▶ **Task description**
Set down exactly the lines below, from the one containing "At the r2SCAN" through the final line, and include no others.

▶ **Information given**

=== Section Start ===

crystal; space group; theory; Fröhlich binding energy for holes [meV]; large-polaron binding energy for electrons [meV]
La3AgSnSe7; P63; r2SCAN; 30; 33
rutile SnO₂; -; r2SCAN; 188; 72
YAl7N8; Cm; r2SCAN; 311; 71
monoclinic Li₂SnO₃; C2/c; r2SCAN; 442; 158
Hg3BeTe4; I-42m; r2SCAN; 8; 3
ordered Mg₀.₂Cd₀.₈O; I4̄; r2SCAN; 119; 32
NaErS₂; R3̄m; r2SCAN; 85; 72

At the r2SCAN meta-GGA level, PdAuF₅ (palladium gold fluoride) (space group P1̄, #2) shows a band gap pressure coefficient of -9.1 meV/GPa, a computed V(dE_g/dV) of 0.28 eV, a computed derivative of the smallest direct gap with respect to ln V of 0.42 eV, a logarithmic volume derivative of the magnetic moment of 0.06 and an incompressibility K of 31.3 GPa.
According to GW (G0W0 from r²SCAN), InAl₂As₃ (indium aluminum arsenide) (space group Cc, #9) has a computed E_g^dir of 2.25 eV, a renormalisation factor Z at the valence-band maximum of 0.78, a Z(CBM) of 0.79, a computed SOC-corrected band gap of 2.15 eV and a computed min. direct gap (incl. SOC) of 2.15 eV.
According to r²SCAN+rVV10, Sn4Bi (space group P21/c) has a tin 5s occupation number per atom of 1.6, a normalized first moment of the occupied Sn 5s projected density of states about E_F of -6.79 eV, a tin 5p occupation number per atom of 2.4, a normalized first moment of the occupied Sn 5p projected density of states about E_F of -3.26 eV, a bismuth 6s occupation number per atom of 1.8 and a normalized first moment of the occupied Bi 6s projected density of states about E_F of -10.86 eV.
According to r2SCAN meta-GGA, Cs₃Na₂ZnF₉ (cesium sodium zinc fluoride) (space group P3̄m1, #164) has a mean combined spin moment of each Zn atom and the polarization it induces of 1.27 μB.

=== Section End ===

▶ **Answer**
At the r2SCAN meta-GGA level, PdAuF₅ (palladium gold fluoride) (space group P1̄, #2) shows a band gap pressure coefficient of -9.1 meV/GPa, a computed V(dE_g/dV) of 0.28 eV, a computed derivative of the smallest direct gap with respect to ln V of 0.42 eV, a logarithmic volume derivative of the magnetic moment of 0.06 and an incompressibility K of 31.3 GPa.
According to GW (G0W0 from r²SCAN), InAl₂As₃ (indium aluminum arsenide) (space group Cc, #9) has a computed E_g^dir of 2.25 eV, a renormalisation factor Z at the valence-band maximum of 0.78, a Z(CBM) of 0.79, a computed SOC-corrected band gap of 2.15 eV and a computed min. direct gap (incl. SOC) of 2.15 eV.
According to r²SCAN+rVV10, Sn4Bi (space group P21/c) has a tin 5s occupation number per atom of 1.6, a normalized first moment of the occupied Sn 5s projected density of states about E_F of -6.79 eV, a tin 5p occupation number per atom of 2.4, a normalized first moment of the occupied Sn 5p projected density of states about E_F of -3.26 eV, a bismuth 6s occupation number per atom of 1.8 and a normalized first moment of the occupied Bi 6s projected density of states about E_F of -10.86 eV.
According to r2SCAN meta-GGA, Cs₃Na₂ZnF₉ (cesium sodium zinc fluoride) (space group P3̄m1, #164) has a mean combined spin moment of each Zn atom and the polarization it induces of 1.27 μB.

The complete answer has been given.